### Problem statement
Please take the lines from the one holding "bond-breaking step that" through the one holding "amorphous InGaZnO4 surface" in the data below and copy them exactly.

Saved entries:
........
cyclo[C(CH2CH3)CHCH(O)CHCH]* → cyclo[C(CHCH3)CHCH(O)CHCH]* + H* on Ru(10-11) / r²SCAN+rVV10//rev-vdW-DF2 (remark: not checked against measurements) / reaction energy (each species adsorbed separately): -0.75 eV
the reaction CH3CH2CH* → CH3CH2C* + H* on Al-terminated γ-TiAl(110) / rev-vdW-DF2 (remark: not checked against measurements) / reaction energy (each species adsorbed separately): -0.39 eV
amorphous MoO3, OH coverage 4.1 nm⁻² (native MoOx model), reaction O-[C3H9Si]* + Hf(NMe2)4 → O-Hf(NMe2)3* + [C3H9Si]NMe2 (Hf(NMe2)4 = tetrakis(dimethylamido)hafnium) at a full inhibitor layer of (dimethylamino)trimethylsilane (bound by SiMe3(NMe2) + H* → SiC3H9* + C2H7N; 2.7 per nm²), slab cell with a surface area of 1.46 nm² / optB88-vdW//r²SCAN+rVV10 (remark: not checked against measurements; one patch of a glass that a learned potential made) / reaction energy (from the separated reactants to the adsorbed products): -0.09 eV
bare W(110) surface, reaction NMe3 → C3H8N* + H* (by C-H scission; NMe3 = trimethylamine), slab cell with a surface area of 1.13 nm² / r²SCAN+rVV10 (remark: not checked against measurements) / reaction energy (from the separated reactants to the adsorbed products, with the surface annealed): -2.44 eV
amorphous SiO2 surface with an OH density of 4.1 nm⁻², reaction [C4H9O3P]H* + Ru(EtCp)2 → [C4H9O3P]Ru(EtCp)* + EtCpH (Ru(EtCp)2 = bis(ethylcyclopentadienyl)ruthenium) at a full inhibitor layer of butylphosphonic acid (bound by BuPO3H2 + OH* → PC4H10O3* + H2O; 3.4 per nm²), slab cell with a surface area of 1.45 nm² / HSE06-D3(BJ)//r²SCAN+rVV10 (remark: not checked against measurements; one patch of a glass that a learned potential made; the slab has a lower form) / reaction energy (from the separated reactants to the adsorbed products): 1.17 eV
elementary step MoO2Br2* + Si* → MoO2Br* + SiBr* on Mo(321) / rev-vdW-DF2 (remark: this method puts whole depositions too far uphill) / reaction energy (each species adsorbed separately): 1.58 eV
the reaction cyclo[CH(SiI3)CHCHCHCH]* → cyclo[CH(SiI2)CHCHCHCH]* + I* on Si-terminated IrSi(011) (axes b < a < c) / rev-vdW-DF2 (remark: not checked against measurements) / reaction energy (each species adsorbed separately): -2.18 eV
clean Si0.75Ge0.25(001)-(2×1) strained to Si (−1.0%), reaction B (adatom) + Si (top layer) → B (top layer) + Si (adatom) (an adatom's exchange into the top layer), lateral cell area of 2.36 nm² / RPBE//r²SCAN+rVV10 (remark: not checked against measurements; one random arrangement of the alloy) / reaction energy: -0.47 eV / reaction energy (to the product, at the best site found): -0.62 eV
amorphous Al2O3 surface with an OH density of 7.2 nm⁻², reaction PH3 → PH2* + H*, slab cell with a surface area of 1.11 nm² / rev-vdW-DF2//r²SCAN+rVV10 (remark: not checked against measurements; one patch of a glass that a learned potential made; the slab has a lower form) / reaction energy (from the separated reactants to the adsorbed products, with the surface annealed): 1.28 eV
reaction CuO(iPr-amd)* → Cu(iPr-amd)* + O* on Cu(111), iPr-amd: N,N'-diisopropylacetamidinate / r²SCAN+rVV10//rev-vdW-DF2 (remark: this method puts whole depositions too far uphill) / reaction energy (each species adsorbed separately): 0.55 eV
a-Si3N4 surface bearing 4.3 NH2 groups and 4.3 NH groups per nm², reaction [CHO2]* + Ru(EtCp)2 → EtCp* + [CHO2]Ru(EtCp) (Ru(EtCp)2 = bis(ethylcyclopentadienyl)ruthenium) at a full inhibitor layer of HCOOH (bound by HCOOH + NH2* → CHO2* + NH3; 4.3 per nm²), slab cell with a surface area of 1.16 nm² / r²SCAN+rVV10 (remark: not checked against measurements; its edge-sharing tetrahedra may be unusually reactive; one patch of a glass that a learned potential made; the slab has a lower form) / reaction energy (from the separated reactants to the adsorbed products): 2.13 eV / reaction energy (from the separated reactants to the separated products): 3.20 eV
otherwise clean Si(001)-2×1, reaction Br* + H* → HBr(g) (recombinative desorption) at neighbouring atoms of two dimers in one row (Si-Br and Ge-H), 2.36 nm² cell / r²SCAN+rVV10 (remark: not checked against measurements; a state with two lone dangling bonds may have a lower, spin-polarized form) / reaction energy (to the separated products): 2.42 eV
reaction Rh(cyclo[CH2CH2CHCHCH2CHCHCH])(acac)* → Rh(acac)* + cyclo[CH2CH2CHCHCH2CHCHCH]* on Rh(111), acac: acetylacetonate / RPBE//rev-vdW-DF2 (remark: this method puts whole depositions too far uphill) / reaction energy (each species adsorbed separately): 0.11 eV
surface reaction SiI3N(C(CH3)(NCH3))(CH3)(ads) → Me-amd(ads) + SiI3(ads) on NiSi(111) (Ni/Si termination), Me-amd: N,N'-dimethylacetamidinate / RPBE//rev-vdW-DF2 (remark: not checked against measurements; a lower, chelated state may have been missed) / reaction energy (each species adsorbed separately): -2.08 eV
bond-breaking step that turns adsorbed Rh(C2H5)F2 into adsorbed Rh(C2H5)F plus fluorine adatom on Al/Rh-terminated RhAl(110) / rev-vdW-DF2 (remark: this method puts whole depositions too far uphill) / reaction energy (each species adsorbed separately): -0.09 eV
amorphous InGaZnO4 surface with an OH density of 6.9 nm⁻², reaction O-H* + O-SiMe2(NMe2)* → (O)2SiMe2* + HNMe2 (later ligand exchange; following O-H* + SiMe2(NMe2)2 → O-SiMe2(NMe2)* + HNMe2; the grafted Si is bonded to one O of the surface), lateral cell area of 1.16 nm² / r²SCAN+rVV10 (remark: not checked against measurements; may be largely strain; one patch of a glass that a learned potential made; other bonds change too) / reaction energy (to the separated products): 1.19 eV / reaction energy (to the adsorbed products, before desorption): 0.81 eV / desorption energy of the gaseous product: 0.38 eV
hydroxylated wurtzite ZnO(0001), with 5.6 bridging OH per nm², reaction O-H* + GaMe3 → O-GaMe2* + CH4 (first ligand exchange), 1.08 nm² cell / ωB97M-V//r²SCAN+rVV10 (remark: not checked against measurements; the polar slab has an unscreened field) / reaction energy (from the separated reactants to the separated products): -1.95 eV / reaction energy (from the separated reactants to the adsorbed products, before desorption): -2.16 eV / desorption energy of the gaseous product: 0.21 eV
the reaction Ir(CH3C(O)CC(CH3)O)(C2H4)2* → Ir(C2H4)2* + CH3C(O)CC(CH3)O* on Ir(111) / optB88-vdW//rev-vdW-DF2 (remark: this method puts whole depositions too far uphill) / reaction energy (each species adsorbed separately): -0.44 eV
amorphous Ta2O5, reaction Ta-O + H2 → Ta-H + H-O of one molecule with one Ta-O bond, at one 2.05 Å bond picked as typical, with the attacked Ta bonded to 6 O, and the leaving O to 3 Ta at angles of 108° and 124° to the bond / r²SCAN on r²SCAN+rVV10 geometries (remark: the same calculation in r2SCAN+rVV10 missed its lab check on reaction energies; a learned potential made the glass; the search is unsure in glasses with a metal; reducing the cations instead may be far more favourable; the attacked bond doesn't fully break) / reaction energy (from the free gas and the empty glass, negative if favourable): 1.47 eV
Cu2O(100) with 5.6 bridging OH per nm² (a model of copper's native oxide), reaction [C6H6N]* + Hf(NMe2)4 → NMe2* + [C6H6N]Hf(NMe2)3 (Hf(NMe2)4 = tetrakis(dimethylamido)hafnium) at a full inhibitor layer of aniline (bound by aniline + OH* → C6H6N* + H2O; 4.2 per nm²), less one molecule per cell,, 1.43 nm² cell / HSE06-D3(BJ)//r²SCAN+rVV10 (remark: not checked against measurements; the separated products may be too high) / reaction energy (from the separated reactants to the separated products): 1.60 eV
the reaction TaH2(Cp)* → TaH2* + (Cp)* on N-terminated ε-TaN(10-11) / rev-vdW-DF2 (remark: this method puts whole depositions too far uphill) / reaction energy (each species adsorbed separately): 1.04 eV
phosphosilicate glass with one P to eight Si (modelled as Si32P4O74), reaction Si-O + HCl → Si-Cl + H-O of one molecule with one Si-O bond, mean over 3 typical bonds / r²SCAN on r²SCAN+rVV10 geometries (remark: the same calculation in r2SCAN+rVV10 missed its lab check on reaction energies; the glass is a bond-switching model) / reaction energy (from the free gas and the empty glass, negative if favourable): 1.00 eV
vitreous Hf2Si2O5N2, reaction Si-O + HF → Si-F + H-O of one molecule with one Si-O bond, at one 1.59 Å bond picked as typical, with the attacked Si bonded to 2 O and 2 N, and the leaving O to 1 Si and 1 Hf at an angle of 171° to the bond / r²SCAN+rVV10 (remark: this method missed its lab check on reaction energies; a learned potential made the glass; other bonds change too; the search is unsure in glasses with a metal; the attacked bond doesn't fully break) / reaction energy (from the free gas and the empty glass, negative if favourable): -0.49 eV
surface step NH* -> H* + N* on MnP-type RhSi (011), Si-terminated, in the b < a < c axis setting / r²SCAN+rVV10//rev-vdW-DF2 (remark: not checked against measurements) / reaction energy (each species adsorbed separately): 0.65 eV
........
### Output
bond-breaking step that turns adsorbed Rh(C2H5)F2 into adsorbed Rh(C2H5)F plus fluorine adatom on Al/Rh-terminated RhAl(110) / rev-vdW-DF2 (remark: this method puts whole depositions too far uphill) / reaction energy (each species adsorbed separately): -0.09 eV
amorphous InGaZnO4 surface with an OH density of 6.9 nm⁻², reaction O-H* + O-SiMe2(NMe2)* → (O)2SiMe2* + HNMe2 (later ligand exchange; following O-H* + SiMe2(NMe2)2 → O-SiMe2(NMe2)* + HNMe2; the grafted Si is bonded to one O of the surface), lateral cell area of 1.16 nm² / r²SCAN+rVV10 (remark: not checked against measurements; may be largely strain; one patch of a glass that a learned potential made; other bonds change too) / reaction energy (to the separated products): 1.19 eV / reaction energy (to the adsorbed products, before desorption): 0.81 eV / desorption energy of the gaseous product: 0.38 eV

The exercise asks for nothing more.